▶ **WHAT IS EXPECTED**: Given the material below, output exactly the lines from the line with "0.521 states/eV per atom" to the line with "WTi8CrC10; C2/m; -;", both ends included, and no other lines.

▶ **INPUT DATA**:
Calculated properties

Crystal; Symmetry; Case; Theory; Remark; Result
Fe3Ni; R-3m; V_Fe^{0}, cell size N_atoms = 32; r²SCAN; -; "density of states within about 0.4 eV of the Fermi level 0.651 states/eV per atom; spin polarisation near the Fermi level -58.86 %; net spin moment of the cell 70.49 μB; largest spin moment on one atom 3.012 μB"
Ca2PtSi; R3m; V_Ca^{0} (site 1 of 2), cell size N_atoms = 28; HSE06; -; density of states within about 0.4 eV of the Fermi level 0.521 states/eV per atom
WTi8CrC10; C2/m; -; optB88-vdW; -; "density of states within about 0.4 eV of the Fermi level 0.286 states/eV per atom; spin polarisation near the Fermi level 12.60 %; largest spin moment on one atom 1.651 μB"
TaSn2S2Se4; P3m1; Cl substituting for S (next to 3 Ta), 1 in 8; r2SCAN+rVV10; doubtful: the average over energy may be far from the value at the Fermi level itself, and can even change the other way; density of states within about 0.4 eV of the Fermi level 0.198 states/eV per atom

▶ **ANSWER TO THIS PROBLEM**:
Ca2PtSi; R3m; V_Ca^{0} (site 1 of 2), cell size N_atoms = 28; HSE06; -; density of states within about 0.4 eV of the Fermi level 0.521 states/eV per atom
WTi8CrC10; C2/m; -; optB88-vdW; -; "density of states within about 0.4 eV of the Fermi level 0.286 states/eV per atom; spin polarisation near the Fermi level 12.60 %; largest spin moment on one atom 1.651 μB"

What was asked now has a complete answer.